Return each line of the material below exactly. Begin at the first and end on the line with "Within ML-r2SCAN with".

═══ PROVIDED RECORDS

# Surrogate-model predictions for known or invented materials

* Mg(0001)/1L SnSe: ML-r2SCAN+rVV10 unrelaxed work of adhesion 0.66 J/m²
* VTe2/1L ZrS3: ML-r2SCAN+rVV10 unrelaxed work of adhesion 0.30 J/m²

Within ML-r2SCAN with HSE06 band edges, Mg2La on β-Ga2O3(-201) (remark: this method failed a lab check) is found to have an electron barrier of -0.3 eV.
The (0001) surface of Mn3TiO8 in R-3m was studied in ML-r²SCAN, where its ionization energy equals 8.3 eV.
YMnNbTe₂O₁₀ in No. 8 was studied in ML-r2SCAN+U, where its shear modulus equals 52 GPa.
Within ML-r²SCAN, a (110)-oriented surface of K₂CoSi₃O₈ in No. 2 is found to have a surface energy of 0.6 J/m2.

Within ML-DFT-r2SCAN, amorphous zirconia covered by InZn (remark: a learned potential made the glass) is found to have an unrelaxed Wad of 0.58 J/m^2.
P6/mmm YCu5(0001) on P63/mmc Zr(0001) was studied in ML-r2SCAN+rVV10 (remark: this method failed a lab check), where its work of separation per unit area equals 3.66 J/m^2.
GdIr2PtO4 (P-3, no. 147) was studied in ML-DFT-r2SCAN, where its E_f equals -1.48 eV per atom.
LiRaLuS3 (Cmcm, no. 63) was studied in ML-DFT-HSE06, where its estimated electronic band gap equals 2.92 eV.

Learned estimates of DFT results for possibly hypothetical materials (not simulated directly):

crystal	symmetry	system	theory	remark	result
Ca3CdS4	P4/mmm	-	ML-DFT-r2SCAN	-	estimated energy gap 2.08 eV
Li3Nb2In10Pd5	Amm2	(100) slab	ML-r2SCAN+rVV10	-	work function φ 4.06 eV
stack with a mixed oxide of aluminum (50%) and indium (50%) between amorphous SiO2 and amorphous HfO2	-	-	ML-DFT-r2SCAN	a learned potential made the glass; this method failed a lab check; the HfO2 is largely crystalline	ΔV_th -0.015 V
NbNi5Mo2O14	P1	-	ML-DFT-r2SCAN	-	heat of formation -1.75 eV/atom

## chalcopyrite As2BeGe, vanadium replacing Be
ML-hybrid DFT (HSE06) results
remark: further charges may be stable
(+/0) defect level above the top of the valence band: 0.70 eV

## HfZr3O8 [P1], interstitial Zr
ML-DD-RSH-CAM results
remark: further charges may be stable
(+/0) defect level above the top of the valence band: 4.79 eV

## Zn2SiO4 [I-42m], Si vacancy
ML-r2SCAN with HSE06 band edges results
remark: further charges may be stable
(+/0) defect level above the top of the valence band: 2.14 eV

## Co5Sb5Ta4 [I-4, No. 82], W replacing Ta (W_Ta)
ML-hybrid DFT (HSE06) results
remark: further charges may be stable
(+/0) defect level above the top of the valence band: 1.39 eV

## zincblende MgS, Al replacing Mg (Al_Mg)
ML-r2SCAN with HSE06 band edges results
remark: further charges may be stable
(+/0) defect level above the top of the valence band: 4.26 eV

## BaMg2P2 [P-3m1], Ir on Mg's site
ML-r2SCAN+rVV10 with HSE06 band edges results
remark: further charges may be stable
(+/0) defect level above the top of the valence band: 0.75 eV

## Al2As4Ca3 [C2/c, No. 15], As interstitial (As_i)
ML-hybrid DFT (HSE06) results
remark: further charges may be stable
(+/0) defect level above the top of the valence band: 0.30 eV

## BaHfO9Si3 [P-6c2, No. 188], Nb replacing Hf (Nb_Hf)
ML-hybrid DFT (HSE06) results
remark: further charges may be stable
(+/0) defect level above the top of the valence band: 3.96 eV

## Ba5O6Sr [C2/m, No. 12], N replacing O (N_O)
ML-r2SCAN with HSE06 band edges results
remark: further charges may be stable
(+/0) defect level above the top of the valence band: 1.11 eV

## Be15NiO16 [P1], V on Be's site
ML-hybrid DFT (HSE06) results
remark: further charges may be stable
(+/0) defect level above the top of the valence band: 2.93 eV

## In2Te5 [C2/c], Te on In's site
ML-DD-RSH-CAM results
remark: further charges may be stable
(+/0) defect level above the top of the valence band: 0.66 eV

## Al2AsSb [P-4m2, No. 115], O replacing Sb (O_Sb)
ML-hybrid DFT (HSE06) results
remark: further charges may be stable
(+/0) defect level above the top of the valence band: 0.38 eV

## Nd2O2S [P-3m1, No. 164], S interstitial (S_i)
ML-hybrid DFT (HSE06) results
remark: further charges may be stable; 4f levels left out
(+/0) defect level above the top of the valence band: 0.69 eV

## Cu2In2SSe3 [C2, No. 5], Mg replacing Cu (Mg_Cu)
ML-r2SCAN with HSE06 band edges results
remark: further charges may be stable
(+/0) defect level above the top of the valence band: 0.87 eV

## AsCuSe2 [Pnma, No. 62], As-on-Cu antisite (As_Cu)
ML-hybrid DFT (HSE06) results
remark: further charges may be stable
(+/0) defect level above the top of the valence band: 0.69 eV

## WMoS4 [Cmm2], interstitial H
ML-hybrid DFT (HSE06) results
remark: further charges may be stable
(+/0) defect level above the top of the valence band: 0.98 eV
CdZnHfS4 in Imma, (110) face by ML-r²SCAN+rVV10 → ionization potential 6.01 eV
yttrium tantalate in I4_1/a, (110) face by ML-DFT (r2SCAN) → ionization potential 6.64 eV
Sc2WO6 in P42/mnm, (110) surface by ML-DFT (r2SCAN) → ionization potential 7.41 eV
Sn4O5 in I4/m, (110) surface by ML-r²SCAN+rVV10 → ionization potential 5.04 eV
RaAmTiSbO7 in Imma, (001) face by ML-DFT (r2SCAN) → ionization potential 3.60 eV
ordered Cd0.8Zn0.2Se in I-4m2, (110) face by ML-r²SCAN+rVV10 → ionization potential 6.02 eV
Sn2TiO4 in I-42d, (110) surface by ML-DFT (r2SCAN) → ionization potential 5.61 eV
zinc fluoride in P3_121, (10-11) face by ML-r²SCAN+U → ionization potential 8.95 eV
KIn4Te2Mo2O18 in P2, (11-1) face by ML-DFT (r2SCAN) → ionization potential 6.00 eV
Ca2PtO4 in P-62m, (11-20) surface by ML-DFT (r2SCAN) → ionization potential 3.49 eV
ordered Mg0.5Zn0.5P2 in Pna2_1, (100) face by ML-DFT (r2SCAN) → ionization potential 4.82 eV
rubidium scandium double tungstate in P-3m1, (10-12) face by ML-r²SCAN+rVV10 → ionization potential 7.58 eV
sodium dimolybdate in C2/c, (10-1) face by ML-DFT (r2SCAN) → ionization potential 7.77 eV
NaAlC in F-43m, (110) face by ML-r²SCAN+rVV10 → ionization potential 2.90 eV
tin monosulfide in Cmcm, (010) face by ML-r²SCAN+rVV10 → ionization potential 4.54 eV
K3Ca2BiO6 in C2/m, (001) surface by ML-DFT (r2SCAN) → ionization potential 2.20 eV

Approximate values from a learned model (not simulated directly):

* film of Ta(110) on anti-CdI2-structured Nb2C(01−11): ML-r2SCAN+rVV10 (remark: this method failed a lab check) contact angle 56 degrees
* film of CuPd(110) on rhombohedral perovskite-structured LaAlO3(10−10): ML-r2SCAN+rVV10 (remark: this method failed a lab check) contact angle 114 degrees
* Au(111) on ReO3(110) (rhenium trioxide structure): ML-r2SCAN+rVV10 (remark: this method failed a lab check) contact angle 131 degrees
* film of Na(110) on Ti-terminated 211 MAX-structured Ti2SC(0001): ML-r2SCAN+rVV10 (remark: this method failed a lab check) contact angle 0 degrees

* monolayer SnO in contact with Ti2CCl2: ML-r2SCAN+rVV10 ideal work of separation (unrelaxed) 0.2 J/m^2
* Mg2PtZn6 [C2/m], interchange of one Pt atom and one Mg atom, charge: 0: ML-r²SCAN ΔE for site exchange of a nearby atom pair 1.3 eV
* Mo9S26 [Cm]: ML-r2SCAN+rVV10 estimated E_gap 1.4 eV
* Al3AuZr3 [C2/m]: ML-r²SCAN estimated E_gap 0.0 eV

At the ML-r2SCAN level, In₅Sr₃ (space group I4/mcm, #140) shows a formation energy of -0.5 eV/atom. At the ML-r2SCAN+rVV10 level, In₄SSe₂ (space group Pnnm, #58) shows a formation energy of -0.5 eV/atom.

# Output of a DFT surrogate for real and hypothetical materials

We ran ML-r2SCAN+rVV10 on Hg2SiSe4 (I-4) (temperature: 300) and found that its κL (avg., isotopically pure, 300 K, r2SCAN-BTE) is 1.0 W/(m K).

When cubic B4V2O11 (P213, cubic) is calculated with ML-DFT (r2SCAN), the high-frequency dielectric constant ε∞ is 2.9.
# Learned estimates of DFT results for known or invented materials

Compound	Symmetry	Method	Result
Fe5 Ni1 Sr16	P-3m1, No. 164	ML-r²SCAN	localized surface plasmon resonance quality factor −ε1/ε2 at 633 nm 0.53
In1 La1 Si1 Zn2	P4/nmm, No. 129	ML-r²SCAN	dielectric loss factor ε″ at 633 nm wavelength 25.4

Predictions of a model fitted to DFT for known or invented materials:

[ML-r²SCAN] Hf2TiN2O11 (P-1), v(Hf)⁰ center, Hf-rich limit: E_f = 15.36 eV
[ML-r²SCAN] Y2MnBBi (Cmcm), v(B)⁰ center, B-rich limit: E_f = 1.75 eV
[ML-r²SCAN] Ba8RhPd5 intermetallic (I-4), v(Pd)⁰ center, Pd-rich limit: E_f = 0.70 eV
[ML-r2SCAN+rVV10] BaSr3Pd intermetallic (Cmc21), v(Sr)⁰ center, Sr-rich limit: E_f = 1.27 eV
[ML-r²SCAN] BaSn2PbO6 (barium tin lead oxide) (P63mc), v(O)⁰ center, O-rich limit: E_f = 3.76 eV
[ML-r²SCAN] Sr3CdPtO6 (strontium cadmium platinum oxide) (R-3c), v(Pt)⁰ center, Pt-rich limit: E_f = 5.48 eV
[ML-r²SCAN] Sc4CoNi3 intermetallic (Pmmm), v(Co)⁰ center, Co-rich limit: E_f = 1.05 eV
[ML-r²SCAN] MoAlB (molybdenum aluminum boride) (I41/amd), v(Al)⁰ center, Al-rich limit: E_f = 1.25 eV
[ML-r2SCAN+rVV10] InP (indium phosphide) (Pbca), v(In)⁰ center, In-rich limit: E_f = 4.17 eV
[ML-r²SCAN] Ba4La2Cu6O13 (Fmmm), neutral Cu vacancy, Cu-rich: E_f = 1.58 eV
[ML-r²SCAN] Zr6Co2PoN3 (Fd-3m), v(N)⁰ center, N-rich limit: E_f = 3.93 eV
[ML-r²SCAN] Ir2PdTa4 intermetallic (I-43m), v(Pd)⁰ center, Pd-rich limit: E_f = 2.50 eV
[ML-r2SCAN+rVV10] KLa2CuS4 (Cmcm), neutral S vacancy, S-rich: E_f = 4.21 eV
[ML-r²SCAN] EuHgZn intermetallic (P63mc), v(Hg)⁰ center, Hg-rich limit: E_f = 1.38 eV
[ML-r²SCAN] Ba4HfTi3O12 (I4mm), neutral Hf vacancy, Hf-rich: E_f = 15.10 eV
[ML-r²SCAN] Tl2U2O7 (thallium uranium oxide) (C2/m), v(O)⁰ center, O-rich limit: E_f = 3.57 eV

BeNiTe2 (space group P-4m2, tetragonal)
functional: ML-r²SCAN+rVV10
plasma frequency: 2.7 eV

CuNi4Ta2 (space group P-1, triclinic)
functional: ML-r2SCAN meta-GGA
plasma frequency: 3.3 eV

CoPt9Ti2 (space group P4/mmm, tetragonal)
functional: ML-r2SCAN meta-GGA
plasma frequency: 3.2 eV

C3Co2Cu3Ti4 (space group C2/c, monoclinic)
functional: ML-r2SCAN meta-GGA
plasma frequency: 2.0 eV

AlBa2Ge4Ni3 (space group P-4m2, tetragonal)
functional: ML-r2SCAN meta-GGA
plasma frequency: 4.0 eV

Co2Ge7La8Sr (space group Pnnm, orthorhombic)
functional: ML-r2SCAN meta-GGA
plasma energy in r2SCAN: 0.9 eV

UCu4Ag (space group F-43m)
functional: ML-r2SCAN meta-GGA
plasma frequency: 2.2 eV

Ag4CaIn2Mg (space group R-3m, rhombohedral)
functional: ML-r2SCAN meta-GGA
plasma frequency: 6.3 eV

Ba4Cu5Ag (space group Amm2)
functional: ML-r2SCAN meta-GGA
plasma frequency: 3.1 eV

Co5P2 (space group Ibam)
functional: ML-r2SCAN meta-GGA
plasma frequency: 2.4 eV

Cu4GaMg2Ni4Zn (space group P4/mmm, tetragonal)
functional: ML-r2SCAN meta-GGA
plasma frequency: 5.6 eV

GaHo2Si (space group Cmcm, orthorhombic)
functional: ML-r²SCAN+rVV10
plasma frequency: 3.2 eV

Pt3Sn7 (space group P63mc, hexagonal)
functional: ML-r2SCAN meta-GGA
plasma frequency: 3.5 eV

ordered Ca0.5Sr1.5Mg (space group P4mm, tetragonal)
functional: ML-r2SCAN meta-GGA
plasma frequency: 3.7 eV

S2SbSe6 (space group C2/m, monoclinic)
functional: ML-r²SCAN+rVV10, from the Fermi surface
mean plasma frequency: 1.8 eV

Rh2Si (space group C2/m)
functional: ML-r2SCAN meta-GGA
plasma frequency: 4.0 eV

BaFe4Co7Pt3 (space group P4/mmm)
functional: ML-r2SCAN meta-GGA
plasma frequency: 4.2 eV

AuCe3Sn7 (space group Amm2, orthorhombic)
functional: ML-r2SCAN meta-GGA
plasma frequency: 2.6 eV

GaMg14Zn (space group Amm2, orthorhombic)
functional: ML-r²SCAN, from the Fermi surface
mean plasma frequency: 5.8 eV

PrZr3Ag9B8Ir3 (space group P6/mmm)
functional: ML-r2SCAN meta-GGA
plasma frequency: 3.4 eV

Y6MnAl3Cu6 (space group P-1)
functional: ML-r2SCAN meta-GGA
plasma frequency: 2.2 eV

Ag2RhTi6 (space group P-62m, hexagonal)
functional: ML-r2SCAN meta-GGA
plasma frequency: 2.3 eV

Ba2Bi4Hg3S6Zr5 (space group R-3m, rhombohedral)
functional: ML-r²SCAN+rVV10
plasma frequency: 2.7 eV

Ag4Mg2Sc3Sn2Y3 (space group R3m, rhombohedral)
functional: ML-r2SCAN meta-GGA
plasma frequency: 2.2 eV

formula & symmetry & functional & result \\
\hline
Fe4La2B4O13 & I4_122 & ML-r²SCAN+U & electron band mass 5.6 m₀ \\
As4S3 & R-3m & ML-r2SCAN meta-GGA & resistivity ρ at 300 K 64 micro-ohm cm \\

Task: estimate the ML-r²SCAN+U result for Lu12O7F17 [P1].
Answer: mean electron mass 0.79 electron masses

Task: estimate the ML-r²SCAN+rVV10 result for Cs2N6O4Br2·2H2O [P21/c] (remark: without LO-TO splitting).
Answer: top optical phonon 3482 cm⁻¹

Task: estimate the ML-HSE06 + SOC result for Al0.4375Ga0.5625As/Si0.8125Ge0.1875 on GaAs(001) (remark: this method failed a lab check).
Answer: electron barrier from the first layer into the second -0.78 eV

Q: What does ML-r2SCAN meta-GGA give for amorphous zinc tungsten gallium oxide (Zn0.76W0.12Ga0.12O1.3) (remark: a learned potential made the glass)?
A: The static dielectric constant is 13.7.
Properties predicted by machine learning.

hexagonal Ti₃Cr₄N₄ (No. 194), (101̄1) facet by ML-PBEsol → γ_surf 2.6 J m-2
tetragonal Ca₄Rh₂Ag (No. 139), (3 1 2) facet by ML-r2SCAN → γ_surf 0.7 J m-2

A fitted model's guesses for materials that may not exist:

NaV(SO4)F2 [Pccn] (at 300 K) was studied in ML-r2SCAN+U, where its percent of heat-carrying phonon scattering due to four-phonon processes equals 25.7.

Within ML-r2SCAN+rVV10, PtAuF6 [P-1, triclinic] (at 300 K) is found to have a percent of heat-carrying phonon scattering due to four-phonon processes of 18.8.

Ca2InAlO5 [Cmc2_1, orthorhombic] (at 300 K) was studied in ML-DFT (r2SCAN), where its percent of heat-carrying phonon scattering due to four-phonon processes equals 8.5.

Within ML-r2SCAN+U, Sr2CoO2Cl2 [I4/mmm, tetragonal] (at 300 K) is found to have a percent of heat-carrying phonon scattering due to four-phonon processes of 10.7.

Within ML-DFT (r2SCAN), In2Ge2S7 [Fd-3m, cubic] (at 300 K) is found to have a percent of heat-carrying phonon scattering due to four-phonon processes of 9.9.

Within ML-DFT (r2SCAN), Pb2MgMoO6 [Pnma, orthorhombic] (at 300 K) is found to have a percent of heat-carrying phonon scattering due to four-phonon processes of 19.0.

Mn2CrTaS6 [R3, rhombohedral] (at 300 K) was studied in ML-r2SCAN+U, where its percent of heat-carrying phonon scattering due to four-phonon processes equals 5.51.

Ce2ScInO7 [Cc, monoclinic] (at 300 K) was studied in ML-DFT (r2SCAN), where its percent of heat-carrying phonon scattering due to four-phonon processes equals 5.9.

Within ML-DFT (r2SCAN), Li2In2SiSe6 [Cc, monoclinic] (at 300 K) is found to have a percent of heat-carrying phonon scattering due to four-phonon processes of 10.3.

Y3Sc9In8N20 [P-1, triclinic] (at 300 K) was studied in ML-DFT (r2SCAN), where its percent of heat-carrying phonon scattering due to four-phonon processes equals 7.6.

Sr3YRhO6 [R-3c] (at 300 K) was studied in ML-DFT (r2SCAN), where its percent of heat-carrying phonon scattering due to four-phonon processes equals 4.85.

Within ML-r2SCAN+rVV10, Cs2U2S5 [Cmce, orthorhombic] (at 300 K) is found to have a percent of heat-carrying phonon scattering due to four-phonon processes of 7.2.

Within ML-DFT (r2SCAN), Pb2MgTeO6 [C2/c, monoclinic] (at 300 K) is found to have a percent of heat-carrying phonon scattering due to four-phonon processes of 16.8.

GeAsSe3 [R-3] (at 300 K) was studied in ML-r2SCAN+rVV10, where its percent of heat-carrying phonon scattering due to four-phonon processes equals 10.7.

MoO(SiO4) [P-1, triclinic] (at 300 K) was studied in ML-r2SCAN+U, where its percent of heat-carrying phonon scattering due to four-phonon processes equals 13.0.

K2NaFeO3 [P4/mbm, tetragonal] (at 300 K) was studied in ML-r2SCAN+U, where its percent of heat-carrying phonon scattering due to four-phonon processes equals 19.9.

ZnVO3Br [Pnma, orthorhombic] (at 300 K) was studied in ML-DFT (r2SCAN), where its percent of heat-carrying phonon scattering due to four-phonon processes equals 20.1.

Ca3In2As4 [C2/c, monoclinic] (at 300 K) was studied in ML-r2SCAN+rVV10, where its percent of heat-carrying phonon scattering due to four-phonon processes equals 15.3.

CsGdF4 [P2_1/m, monoclinic] (at 300 K) was studied in ML-DFT (r2SCAN), where its percent of heat-carrying phonon scattering due to four-phonon processes equals 12.2.

Within ML-DFT (r2SCAN), Yb2Si2O7 (YbDS) [Fd-3m, cubic] (at 300 K) is found to have a percent of heat-carrying phonon scattering due to four-phonon processes of 5.40.

Within ML-r2SCAN+U, Ba2FeSbO6 [Fm-3m, cubic] (at 300 K) is found to have a percent of heat-carrying phonon scattering due to four-phonon processes of 6.9.

EuInTeO6 [P-31c] (at 300 K) was studied in ML-DFT (r2SCAN), where its percent of heat-carrying phonon scattering due to four-phonon processes equals 3.97.

Within ML-r2SCAN+rVV10, K2Sr8Mg2Cu4Si2Te17 [P1, triclinic] (at 300 K) is found to have a percent of heat-carrying phonon scattering due to four-phonon processes of 11.9.

okayamalite (Ca2SiB2O7) (at 300 K) was studied in ML-DFT (r2SCAN), where its percent of heat-carrying phonon scattering due to four-phonon processes equals 3.69.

══════

__THE COMPLETED TASK__:
# Surrogate-model predictions for known or invented materials

* Mg(0001)/1L SnSe: ML-r2SCAN+rVV10 unrelaxed work of adhesion 0.66 J/m²
* VTe2/1L ZrS3: ML-r2SCAN+rVV10 unrelaxed work of adhesion 0.30 J/m²

Within ML-r2SCAN with HSE06 band edges, Mg2La on β-Ga2O3(-201) (remark: this method failed a lab check) is found to have an electron barrier of -0.3 eV.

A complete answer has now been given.